▸ What to do: Give back every line of the material below that has the string "electrons".

* * * * *

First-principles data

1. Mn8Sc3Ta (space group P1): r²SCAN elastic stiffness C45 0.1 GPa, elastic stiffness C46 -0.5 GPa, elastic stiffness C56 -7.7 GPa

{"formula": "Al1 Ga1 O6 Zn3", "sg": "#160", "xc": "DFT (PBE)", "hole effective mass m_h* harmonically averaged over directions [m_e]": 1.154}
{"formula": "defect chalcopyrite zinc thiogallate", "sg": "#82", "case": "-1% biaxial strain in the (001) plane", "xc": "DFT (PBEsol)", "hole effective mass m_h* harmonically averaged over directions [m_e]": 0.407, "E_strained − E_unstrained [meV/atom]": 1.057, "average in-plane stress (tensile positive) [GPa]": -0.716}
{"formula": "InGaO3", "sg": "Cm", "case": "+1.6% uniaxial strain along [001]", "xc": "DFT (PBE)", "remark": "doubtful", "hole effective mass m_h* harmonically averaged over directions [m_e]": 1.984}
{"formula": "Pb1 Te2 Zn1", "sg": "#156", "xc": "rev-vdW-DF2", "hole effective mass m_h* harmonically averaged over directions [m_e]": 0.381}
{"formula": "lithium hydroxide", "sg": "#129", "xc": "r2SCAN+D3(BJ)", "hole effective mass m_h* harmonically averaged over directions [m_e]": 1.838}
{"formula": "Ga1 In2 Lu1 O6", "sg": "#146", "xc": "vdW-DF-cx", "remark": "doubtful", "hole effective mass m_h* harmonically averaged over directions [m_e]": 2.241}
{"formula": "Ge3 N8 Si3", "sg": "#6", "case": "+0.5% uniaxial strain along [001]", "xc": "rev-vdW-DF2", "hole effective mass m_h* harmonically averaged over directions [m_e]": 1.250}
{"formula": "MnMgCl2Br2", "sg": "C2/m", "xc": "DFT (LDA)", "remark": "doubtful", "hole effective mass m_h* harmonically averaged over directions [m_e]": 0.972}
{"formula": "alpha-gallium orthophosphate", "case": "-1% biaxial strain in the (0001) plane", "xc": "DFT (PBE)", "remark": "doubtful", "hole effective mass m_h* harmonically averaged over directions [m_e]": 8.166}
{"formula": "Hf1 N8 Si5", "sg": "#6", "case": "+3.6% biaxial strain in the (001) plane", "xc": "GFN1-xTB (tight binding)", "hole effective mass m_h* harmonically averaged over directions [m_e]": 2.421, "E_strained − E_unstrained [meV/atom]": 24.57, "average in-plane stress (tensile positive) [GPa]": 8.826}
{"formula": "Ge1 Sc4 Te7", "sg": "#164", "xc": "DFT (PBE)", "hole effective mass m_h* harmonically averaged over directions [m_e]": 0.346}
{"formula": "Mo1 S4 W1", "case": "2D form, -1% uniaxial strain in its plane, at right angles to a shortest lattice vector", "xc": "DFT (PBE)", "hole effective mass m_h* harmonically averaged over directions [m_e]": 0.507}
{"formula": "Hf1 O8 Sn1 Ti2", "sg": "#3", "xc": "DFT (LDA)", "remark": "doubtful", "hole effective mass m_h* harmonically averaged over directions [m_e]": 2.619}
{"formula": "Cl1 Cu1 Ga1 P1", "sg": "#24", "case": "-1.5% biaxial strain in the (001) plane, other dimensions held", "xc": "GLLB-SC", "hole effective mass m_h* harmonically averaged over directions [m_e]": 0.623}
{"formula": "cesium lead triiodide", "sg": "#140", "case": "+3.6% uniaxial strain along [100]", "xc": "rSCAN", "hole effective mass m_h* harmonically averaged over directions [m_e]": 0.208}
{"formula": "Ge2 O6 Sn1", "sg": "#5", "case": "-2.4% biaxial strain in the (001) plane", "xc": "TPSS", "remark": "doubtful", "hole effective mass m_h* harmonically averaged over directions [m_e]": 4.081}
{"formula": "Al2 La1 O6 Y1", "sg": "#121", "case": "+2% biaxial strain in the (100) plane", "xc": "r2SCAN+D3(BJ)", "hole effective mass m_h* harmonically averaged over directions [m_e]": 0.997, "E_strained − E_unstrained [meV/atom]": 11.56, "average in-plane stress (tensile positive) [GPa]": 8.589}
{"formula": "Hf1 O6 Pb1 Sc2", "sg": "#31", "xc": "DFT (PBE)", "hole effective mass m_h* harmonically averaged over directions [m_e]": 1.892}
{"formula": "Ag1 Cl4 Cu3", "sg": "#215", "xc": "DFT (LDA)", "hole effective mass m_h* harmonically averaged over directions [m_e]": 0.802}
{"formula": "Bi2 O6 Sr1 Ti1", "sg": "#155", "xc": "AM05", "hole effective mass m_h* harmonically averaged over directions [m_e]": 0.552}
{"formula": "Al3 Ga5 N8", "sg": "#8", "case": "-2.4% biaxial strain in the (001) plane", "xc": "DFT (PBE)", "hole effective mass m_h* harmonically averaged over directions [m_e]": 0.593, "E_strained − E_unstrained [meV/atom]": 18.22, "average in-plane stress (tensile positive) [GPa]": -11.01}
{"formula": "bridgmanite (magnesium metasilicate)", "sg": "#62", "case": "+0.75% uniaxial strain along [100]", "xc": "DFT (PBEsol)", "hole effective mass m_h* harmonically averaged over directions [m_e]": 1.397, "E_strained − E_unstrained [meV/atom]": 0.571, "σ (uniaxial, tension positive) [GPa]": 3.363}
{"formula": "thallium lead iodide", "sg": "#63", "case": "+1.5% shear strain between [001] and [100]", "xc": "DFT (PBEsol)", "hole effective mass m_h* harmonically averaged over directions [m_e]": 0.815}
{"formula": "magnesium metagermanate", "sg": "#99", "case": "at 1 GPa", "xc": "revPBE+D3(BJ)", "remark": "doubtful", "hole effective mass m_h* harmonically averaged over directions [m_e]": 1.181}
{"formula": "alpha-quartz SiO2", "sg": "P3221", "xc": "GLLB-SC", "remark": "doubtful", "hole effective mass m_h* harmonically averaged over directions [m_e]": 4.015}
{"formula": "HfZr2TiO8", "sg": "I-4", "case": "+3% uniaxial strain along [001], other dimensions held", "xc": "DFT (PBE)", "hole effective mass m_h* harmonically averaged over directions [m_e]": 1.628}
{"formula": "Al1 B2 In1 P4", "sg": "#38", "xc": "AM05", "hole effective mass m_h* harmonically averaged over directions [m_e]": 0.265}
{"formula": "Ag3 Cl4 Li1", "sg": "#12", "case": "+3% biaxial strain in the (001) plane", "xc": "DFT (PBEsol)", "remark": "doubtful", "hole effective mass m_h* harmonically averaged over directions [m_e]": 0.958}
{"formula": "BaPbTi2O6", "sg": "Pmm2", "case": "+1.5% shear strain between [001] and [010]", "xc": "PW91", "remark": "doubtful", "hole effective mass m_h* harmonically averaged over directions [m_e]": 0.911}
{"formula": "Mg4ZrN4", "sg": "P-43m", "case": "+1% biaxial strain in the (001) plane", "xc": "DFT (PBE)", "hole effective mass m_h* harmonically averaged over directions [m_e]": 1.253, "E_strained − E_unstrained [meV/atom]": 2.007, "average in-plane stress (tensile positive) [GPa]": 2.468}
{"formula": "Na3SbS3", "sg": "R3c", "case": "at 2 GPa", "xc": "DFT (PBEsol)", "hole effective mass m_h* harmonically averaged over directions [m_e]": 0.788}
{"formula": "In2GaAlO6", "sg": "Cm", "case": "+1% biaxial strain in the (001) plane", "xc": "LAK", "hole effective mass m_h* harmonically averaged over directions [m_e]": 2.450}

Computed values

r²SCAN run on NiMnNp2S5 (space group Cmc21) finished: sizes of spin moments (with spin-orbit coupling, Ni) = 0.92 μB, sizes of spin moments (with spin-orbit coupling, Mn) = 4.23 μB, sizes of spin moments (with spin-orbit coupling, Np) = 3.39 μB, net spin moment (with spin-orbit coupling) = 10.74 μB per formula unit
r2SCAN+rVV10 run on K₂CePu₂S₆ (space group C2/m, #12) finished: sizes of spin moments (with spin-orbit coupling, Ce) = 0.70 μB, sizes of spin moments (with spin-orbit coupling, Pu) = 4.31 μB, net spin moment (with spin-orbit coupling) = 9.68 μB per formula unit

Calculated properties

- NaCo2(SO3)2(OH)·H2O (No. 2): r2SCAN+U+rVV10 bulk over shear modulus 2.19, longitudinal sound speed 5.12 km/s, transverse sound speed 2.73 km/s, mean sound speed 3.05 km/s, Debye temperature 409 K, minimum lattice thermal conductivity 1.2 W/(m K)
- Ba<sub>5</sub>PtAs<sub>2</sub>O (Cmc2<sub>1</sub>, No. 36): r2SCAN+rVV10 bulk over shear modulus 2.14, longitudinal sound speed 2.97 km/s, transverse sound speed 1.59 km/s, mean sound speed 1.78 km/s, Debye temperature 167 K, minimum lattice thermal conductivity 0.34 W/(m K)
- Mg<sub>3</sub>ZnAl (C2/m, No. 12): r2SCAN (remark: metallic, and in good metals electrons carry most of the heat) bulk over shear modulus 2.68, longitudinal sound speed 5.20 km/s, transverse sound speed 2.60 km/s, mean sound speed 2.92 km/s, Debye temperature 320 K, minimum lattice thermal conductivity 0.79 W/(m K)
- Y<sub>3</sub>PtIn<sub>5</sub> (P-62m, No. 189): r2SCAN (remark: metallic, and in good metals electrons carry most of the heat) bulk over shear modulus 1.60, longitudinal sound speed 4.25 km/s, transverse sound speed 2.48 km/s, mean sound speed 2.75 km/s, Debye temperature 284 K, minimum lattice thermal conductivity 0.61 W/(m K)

* * * * *

▸ Completed exercise:
- Mg<sub>3</sub>ZnAl (C2/m, No. 12): r2SCAN (remark: metallic, and in good metals electrons carry most of the heat) bulk over shear modulus 2.68, longitudinal sound speed 5.20 km/s, transverse sound speed 2.60 km/s, mean sound speed 2.92 km/s, Debye temperature 320 K, minimum lattice thermal conductivity 0.79 W/(m K)
- Y<sub>3</sub>PtIn<sub>5</sub> (P-62m, No. 189): r2SCAN (remark: metallic, and in good metals electrons carry most of the heat) bulk over shear modulus 1.60, longitudinal sound speed 4.25 km/s, transverse sound speed 2.48 km/s, mean sound speed 2.75 km/s, Debye temperature 284 K, minimum lattice thermal conductivity 0.61 W/(m K)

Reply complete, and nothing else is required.